- [What you need to do]: Send every record back word for word.

- [Saved entries]:
BaMgBiH [P4/nmm, tetragonal], (101) surface plane, 8.4 Å thick film by HSEsol → calculated band gap 1.5 eV
CaO4Cl2, sheet by DFT-r2SCAN → calculated largest E$_{g}$ near the Fermi energy 3.480 eV, calculated E$_{LUMO}$ − E$_{HOMO}$ 3.480 eV
Sc$_{2}$Se$_{3}$ [Fddd, orthorhombic], (010) surface plane, 10.7 Å thick film by DFT-PBEsol → ionization potential (IP) 5.4 eV
Ba$_{2}$SrMgO [P4/mmm, tetragonal] by MVS → DOS within ~0.4 eV of E$_{F}$ 0.740 states/eV per atom
6R-TaS$_{2}$, molybdenum substituting for tantalum (site 1 of 2), substitution level 1/8 by DFT-r2SCAN (remark: doubtful: it includes the strain energy of another functional's geometry) → ΔE$_{sub}$ 1.5 eV
Ir$_{7}$Pt [Fm$\bar{3}$m, cubic], neutral iridium vacancy (next to 10 Ir and 2 Pt), 32 atoms per supercell by r²SCAN+SOC → DOS within ~0.4 eV of E$_{F}$ 1.016 states/eV per atom
V$_{5}$S$_{4}$ [I4/m, tetragonal], antimony substituting for vanadium (12-fold site), substitution level 1/15 by DFT-r2SCAN → ΔE$_{sub}$ 4.9 eV
ordered Hg$_{0.5}$Zn$_{0.5}$O [I$\bar{4}$2d, tetragonal], (110) surface plane, 7.0 Å thick film by vdW-DF3-opt1 → conduction band minimum below the vacuum level 5.1 eV
KSrRhH$_{6}$ [F$\bar{4}$3m, cubic], (110) surface plane, 10.8 Å thick film by HISS → conduction band minimum below the vacuum level 1.6 eV
BaAl2S4 [I422], (100) surface, 3.8 Å film by DFT-HSE06 → conduction band minimum below the vacuum level 2.5 eV
Fe2Pd4Ni5 [C2/m] by EAM (force field) → incompressibility 152 GPa
ordered SnSe$_{0.5}$S$_{0.5}$ [Pm, monoclinic] by M06-SX (remark: doubtful: it includes the strain energy of another functional's geometry) → energy relative to the composition-weighted average of SnSe and SnS in their Cmcm forms 1.053 meV/atom
NbCo$_{5}$ [F$\bar{4}$3m, cubic], neutral boron interstitial defect, in the niobium-rich limit, using a cell of 24 atoms by DFT-PBEsol → formation enthalpy 0.2 eV
HfNb2TiO8 [Cmm2] by MACE-MPA-0 (machine-learned potential) → V/N 12 Å3/atom
Sc$_{6}$ZnGeN$_{8}$ [P$\bar{4}$2m, tetragonal] by DD-RSH-CAM → calculated largest E$_{g}$ near the Fermi energy 3.393 eV, calculated E$_{LUMO}$ − E$_{HOMO}$ 3.393 eV
BaAs$_{2}$P [C2/m, monoclinic], (001) surface plane, 13.5 Å thick film by HSEsol → calculated direct gap E$_{g}$,dir 1.006 eV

Simulation summary

With r2SCAN shifted to the HSE06 gap, we obtain for RbTaWO₆ (space group Imma) a long-wavelength refractive index of 2.09, an ε_∞ of 4.39, a refractive index at 589 nm of 2.17, a birefringence in the long-wavelength limit of 0.013, a birefringence Δn at 589 nm of 0.011 and a ν_d of 19.
Calculations on KTlSr₂Br₆ (space group R3) with r2SCAN+rVV10 yield a mean K Bader volume of 22.4 Å³, a mean Tl Bader volume of 34.7 Å³, a mean Sr Bader volume of 19.6 Å³ and a mean Br Bader volume of 45.0 Å³.
Calculations on Ba3Ni(CN)3 (space group P63/m) with r²SCAN yield an intensity reflection coefficient at 450 nm of 24 %, an intensity reflection coefficient at 550 nm of 37 %, an intensity reflection coefficient at 633 nm of 38 % and an intensity reflection coefficient at 650 nm of 39 %.
With r2SCAN shifted to the HSE06 gap, we obtain for KCo₅S₈ (space group C2/m) a long-wavelength refractive index of 3.72, an ε_∞ of 13.9, a refractive index at 589 nm of 4.50, a birefringence in the long-wavelength limit of 0.398, a birefringence Δn at 589 nm of 1.039 and a lowest photon energy with direct absorption coefficient α_dir ≥ 1 μm⁻¹ of 1.61 eV.
Calculations on La₂Ir₃CuGe₄ (space group P4̄m2) with r²SCAN yield a Fermi-level density of states g(E_F) in the presence of SOC of 0.52 per eV per atom.
With r²SCAN, we obtain for Nb2NiP (space group P21/m) a N(E_F) of 0.53 per eV per atom.
Calculations on Cr2As3 (space group C2/m) with r²SCAN yield a single-crystal elastic constant C44 of 59.1 GPa, a single-crystal elastic constant C55 of 63.2 GPa, a single-crystal elastic constant C66 of 80.6 GPa, a single-crystal elastic constant C15 of 26.7 GPa, a single-crystal elastic constant C25 of -20.8 GPa and a single-crystal elastic constant C35 of 1.1 GPa.
With r²SCAN, we obtain for La₂IrCu₂ (space group C2/m) a Fermi-level density of states g(E_F) in the presence of SOC of 0.68 per eV per atom and a spin-orbit-corrected cohesive energy E_coh of 4.76 eV/atom.
Calculations on TiSbPoO₆ (space group P312) with r²SCAN yield a magnetic moment per atom of 0.00 Bohr magnetons per atom.
Calculations on BiTaO4 (space group C2/c) with r²SCAN yield a heat of formation of -2.28 eV/atom.
With r²SCAN, we obtain for Zn3Sb2 (space group P-421m) a worst-axis ρ_0λ of 345 ×10⁻¹⁶ Ω m².
With r²SCAN, we obtain for V₆Mo₅Rh (space group Immm) a first-neighbor distance r(V–Mo) of 2.62 Å and a first-neighbor distance r(V–Rh) of 2.65 Å.
With r2SCAN+U, we obtain for Pb₂Cu₇(AsO₄)₆ (space group P1̄) a n(As 4s) per atom summed over filled states of 0.5, a mean energy of the filled arsenic 4s states measured from the valence band edge of -9.00 eV, a n(As 4p) per atom summed over filled states of 1.2, a mean energy of the filled arsenic 4p states measured from the valence band edge of -5.15 eV, a n(O 2p) per atom summed over filled states of 5.0 and a mean energy of the filled oxygen 2p states measured from the valence band edge of -2.99 eV.
With r²SCAN, we obtain for CuPd₃Te₆ (space group R3) a first-neighbor distance r(Cu–Te) of 2.66 Å and a first-neighbor distance r(Pd–Te) of 2.71 Å.
Calculations on YPdCu₄ (space group F4̄3m) with r²SCAN yield a L* of 76, a CIELAB a* of 2, a color parameter b* of -5 and a C* (CIELAB color) of 5.
With r2SCAN+U, we obtain for YCuF₅ (space group C2/c) a heat of formation of -3.32 eV/atom.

- [Answer section]:
BaMgBiH [P4/nmm, tetragonal], (101) surface plane, 8.4 Å thick film by HSEsol → calculated band gap 1.5 eV
CaO4Cl2, sheet by DFT-r2SCAN → calculated largest E$_{g}$ near the Fermi energy 3.480 eV, calculated E$_{LUMO}$ − E$_{HOMO}$ 3.480 eV
Sc$_{2}$Se$_{3}$ [Fddd, orthorhombic], (010) surface plane, 10.7 Å thick film by DFT-PBEsol → ionization potential (IP) 5.4 eV
Ba$_{2}$SrMgO [P4/mmm, tetragonal] by MVS → DOS within ~0.4 eV of E$_{F}$ 0.740 states/eV per atom
6R-TaS$_{2}$, molybdenum substituting for tantalum (site 1 of 2), substitution level 1/8 by DFT-r2SCAN (remark: doubtful: it includes the strain energy of another functional's geometry) → ΔE$_{sub}$ 1.5 eV
Ir$_{7}$Pt [Fm$\bar{3}$m, cubic], neutral iridium vacancy (next to 10 Ir and 2 Pt), 32 atoms per supercell by r²SCAN+SOC → DOS within ~0.4 eV of E$_{F}$ 1.016 states/eV per atom
V$_{5}$S$_{4}$ [I4/m, tetragonal], antimony substituting for vanadium (12-fold site), substitution level 1/15 by DFT-r2SCAN → ΔE$_{sub}$ 4.9 eV
ordered Hg$_{0.5}$Zn$_{0.5}$O [I$\bar{4}$2d, tetragonal], (110) surface plane, 7.0 Å thick film by vdW-DF3-opt1 → conduction band minimum below the vacuum level 5.1 eV
KSrRhH$_{6}$ [F$\bar{4}$3m, cubic], (110) surface plane, 10.8 Å thick film by HISS → conduction band minimum below the vacuum level 1.6 eV
BaAl2S4 [I422], (100) surface, 3.8 Å film by DFT-HSE06 → conduction band minimum below the vacuum level 2.5 eV
Fe2Pd4Ni5 [C2/m] by EAM (force field) → incompressibility 152 GPa
ordered SnSe$_{0.5}$S$_{0.5}$ [Pm, monoclinic] by M06-SX (remark: doubtful: it includes the strain energy of another functional's geometry) → energy relative to the composition-weighted average of SnSe and SnS in their Cmcm forms 1.053 meV/atom
NbCo$_{5}$ [F$\bar{4}$3m, cubic], neutral boron interstitial defect, in the niobium-rich limit, using a cell of 24 atoms by DFT-PBEsol → formation enthalpy 0.2 eV
HfNb2TiO8 [Cmm2] by MACE-MPA-0 (machine-learned potential) → V/N 12 Å3/atom
Sc$_{6}$ZnGeN$_{8}$ [P$\bar{4}$2m, tetragonal] by DD-RSH-CAM → calculated largest E$_{g}$ near the Fermi energy 3.393 eV, calculated E$_{LUMO}$ − E$_{HOMO}$ 3.393 eV
BaAs$_{2}$P [C2/m, monoclinic], (001) surface plane, 13.5 Å thick film by HSEsol → calculated direct gap E$_{g}$,dir 1.006 eV

Simulation summary

With r2SCAN shifted to the HSE06 gap, we obtain for RbTaWO₆ (space group Imma) a long-wavelength refractive index of 2.09, an ε_∞ of 4.39, a refractive index at 589 nm of 2.17, a birefringence in the long-wavelength limit of 0.013, a birefringence Δn at 589 nm of 0.011 and a ν_d of 19.
Calculations on KTlSr₂Br₆ (space group R3) with r2SCAN+rVV10 yield a mean K Bader volume of 22.4 Å³, a mean Tl Bader volume of 34.7 Å³, a mean Sr Bader volume of 19.6 Å³ and a mean Br Bader volume of 45.0 Å³.
Calculations on Ba3Ni(CN)3 (space group P63/m) with r²SCAN yield an intensity reflection coefficient at 450 nm of 24 %, an intensity reflection coefficient at 550 nm of 37 %, an intensity reflection coefficient at 633 nm of 38 % and an intensity reflection coefficient at 650 nm of 39 %.
With r2SCAN shifted to the HSE06 gap, we obtain for KCo₅S₈ (space group C2/m) a long-wavelength refractive index of 3.72, an ε_∞ of 13.9, a refractive index at 589 nm of 4.50, a birefringence in the long-wavelength limit of 0.398, a birefringence Δn at 589 nm of 1.039 and a lowest photon energy with direct absorption coefficient α_dir ≥ 1 μm⁻¹ of 1.61 eV.
Calculations on La₂Ir₃CuGe₄ (space group P4̄m2) with r²SCAN yield a Fermi-level density of states g(E_F) in the presence of SOC of 0.52 per eV per atom.
With r²SCAN, we obtain for Nb2NiP (space group P21/m) a N(E_F) of 0.53 per eV per atom.
Calculations on Cr2As3 (space group C2/m) with r²SCAN yield a single-crystal elastic constant C44 of 59.1 GPa, a single-crystal elastic constant C55 of 63.2 GPa, a single-crystal elastic constant C66 of 80.6 GPa, a single-crystal elastic constant C15 of 26.7 GPa, a single-crystal elastic constant C25 of -20.8 GPa and a single-crystal elastic constant C35 of 1.1 GPa.
With r²SCAN, we obtain for La₂IrCu₂ (space group C2/m) a Fermi-level density of states g(E_F) in the presence of SOC of 0.68 per eV per atom and a spin-orbit-corrected cohesive energy E_coh of 4.76 eV/atom.
Calculations on TiSbPoO₆ (space group P312) with r²SCAN yield a magnetic moment per atom of 0.00 Bohr magnetons per atom.
Calculations on BiTaO4 (space group C2/c) with r²SCAN yield a heat of formation of -2.28 eV/atom.
With r²SCAN, we obtain for Zn3Sb2 (space group P-421m) a worst-axis ρ_0λ of 345 ×10⁻¹⁶ Ω m².
With r²SCAN, we obtain for V₆Mo₅Rh (space group Immm) a first-neighbor distance r(V–Mo) of 2.62 Å and a first-neighbor distance r(V–Rh) of 2.65 Å.
With r2SCAN+U, we obtain for Pb₂Cu₇(AsO₄)₆ (space group P1̄) a n(As 4s) per atom summed over filled states of 0.5, a mean energy of the filled arsenic 4s states measured from the valence band edge of -9.00 eV, a n(As 4p) per atom summed over filled states of 1.2, a mean energy of the filled arsenic 4p states measured from the valence band edge of -5.15 eV, a n(O 2p) per atom summed over filled states of 5.0 and a mean energy of the filled oxygen 2p states measured from the valence band edge of -2.99 eV.
With r²SCAN, we obtain for CuPd₃Te₆ (space group R3) a first-neighbor distance r(Cu–Te) of 2.66 Å and a first-neighbor distance r(Pd–Te) of 2.71 Å.
Calculations on YPdCu₄ (space group F4̄3m) with r²SCAN yield a L* of 76, a CIELAB a* of 2, a color parameter b* of -5 and a C* (CIELAB color) of 5.
With r2SCAN+U, we obtain for YCuF₅ (space group C2/c) a heat of formation of -3.32 eV/atom.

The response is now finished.